*EXERCISE BRIEF:*
Please give the number of lines in the records below that include "InAs", with no other output.

Items from a dataset
+ + + + +
Learned estimates of DFT results for real and hypothetical materials.

crystal & theory & remark & valence band offset E$_{v}$(first layer) − E$_{v}$(second layer) [eV] \\
\hline
Al$_{x}$In$_{1-x}$Sb (x = 0.875)/In$_{0.5}$Al$_{0.25}$Ga$_{0.25}$As$_{0.5625}$Sb$_{0.4375}$ interface on InP(001) & ML-HSE06 with spin–orbit coupling & this method failed a lab check & 0.16 \\
In$_{x}$Ga$_{1-x}$As (x = 0.25)/Sn interface on GaAs(001) & ML-HSE06 with spin–orbit coupling & this method failed a lab check & -0.57 \\
In$_{0.375}$Ga$_{0.625}$As$_{0.8125}$Sb$_{0.1875}$/Al$_{0.5625}$In$_{0.4375}$As$_{0.25}$Sb$_{0.75}$ interface on InAs$_{0.75}$Sb$_{0.25}$(001) & ML-HSE06 with spin–orbit coupling & this method failed a lab check & 0.15 \\
In$_{x}$Al$_{1-x}$As (x = 0.1875)/Al$_{x}$Ga$_{1-x}$As (x = 0.125) interface on Al$_{0.375}$Ga$_{0.625}$As(001) & ML-HSE06 with spin–orbit coupling & this method failed a lab check & -0.32 \\
Zn$_{x}$Cd$_{1-x}$Se (x = 0.375)/Ge$_{1-x}$Sn$_{x}$ (x = 0.125) interface on GaAs(001) & ML-HSE06 with spin–orbit coupling & this method failed a lab check & -1.49 \\
Si$_{1-x}$Ge$_{x}$ (x = 0.40625)/AlAs$_{1-x}$Sb$_{x}$ (x = 0.8125) interface on In$_{0.54}$Al$_{0.46}$As(110) & ML-HSE06 with spin–orbit coupling & this method failed a lab check & 0.04 \\
Al$_{0.4375}$Ga$_{0.5625}$As$_{0.75}$P$_{0.25}$/GaAs$_{1-x}$Sb$_{x}$ (x = 0.0625) interface on Si$_{0.75}$Ge$_{0.25}$(001) & ML-HSE06 with spin–orbit coupling & this method failed a lab check & -0.51 \\
In0.375Al0.625P0.9375Sb0.0625/MgS on MgS0.5Se0.5(001) & ML-HSE06 with spin–orbit coupling & this method failed a lab check & 2.10 \\
In$_{0.375}$Al$_{0.1875}$Ga$_{0.4375}$As/InAs$_{1-x}$Sb$_{x}$ (x = 0.8125) interface on InP(001) & ML-HSE06 with spin–orbit coupling & this method failed a lab check & -1.05 \\
Si$_{0.59375}$Ge$_{0.375}$Sn$_{0.03125}$/Si$_{0.8125}$Ge$_{0.125}$Sn$_{0.0625}$ interface on Si(001) & ML-HSE06 with spin–orbit coupling & this method failed a lab check & 0.12 \\
Al$_{0.4375}$Ga$_{0.5625}$As$_{0.4375}$P$_{0.5625}$/In$_{x}$Ga$_{1-x}$P (x = 0.3125) interface on Si$_{0.75}$Ge$_{0.25}$(001) & ML-HSE06 with spin–orbit coupling & this method failed a lab check & -0.06 \\
GaAs$_{1-x}$Sb$_{x}$ (x = 0.25)/GaAs$_{1-x}$P$_{x}$ (x = 0.125) interface on In$_{0.25}$Al$_{0.75}$As(110) & ML-HSE06 with spin–orbit coupling & this method failed a lab check & 0.23 \\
+ + + + +
*SOLUTION BELOW:*
2